Return only the lines from the one containing "Zn2Sn: 28.1 20.9 602 -0.01 51" to the end of the material, with each one exactly as it appears.

——————

Estimates, from a fitted model

For each compound: ML-estimated elastic stiffness constant C44 [GPa]; ML-estimated volume per atom [Å³]; ML-estimated fusion temperature [kelvins]; ML-estimated energy of formation [eV/atom]; ML-estimated thermal conductivity [W m⁻¹ K⁻¹]
ruthenium carbide: 146 9.85 2108 0.11 73
GaAs₀.₆Bi₀.₄: 40.6 25.7 921 -0.24 5.7
DyAl₂Fe₂C: 86 14.04 1619 -0.44 4.27
Ga₂Si₂O₇: 81 10.92 1694 -2.7 7.9
TmPS₄ [#141]: 24.3 22.5 1319 -1.2 2.59
LaNdSe3 [R-3c]: 29.4 27.2 1812 -2.2 1.13
Fe₀.₈₄Ni₀.₁₆: 105 11.88 1569 0.00 69
Rb3RhF6: 13.8 18.30 1057 -2.6 0.98
Ce3P4: 44.3 23.2 1899 -1.5 2.07
Rb₃P₂Br₆Cl₃: 7.9 32.4 693 -1.2 0.469
KNaPb₂Cl₆: 9.9 27.8 671 -1.6 0.457
HoVS₄: 22.5 21.7 1489 -1.4 2.29
Gd2Al4CuGe2: 43.4 19.25 1334 -0.60 17.6
Zn2Sn: 28.1 20.9 602 -0.01 51
S₀.₉₈B₀.₀₂: 4.99 26.6 354 -0.03 2.04
Zn0.85Cd0.15: 31.8 16.27 647 -0.03 91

——————

[Exercise result]
Zn2Sn: 28.1 20.9 602 -0.01 51
S₀.₉₈B₀.₀₂: 4.99 26.6 354 -0.03 2.04
Zn0.85Cd0.15: 31.8 16.27 647 -0.03 91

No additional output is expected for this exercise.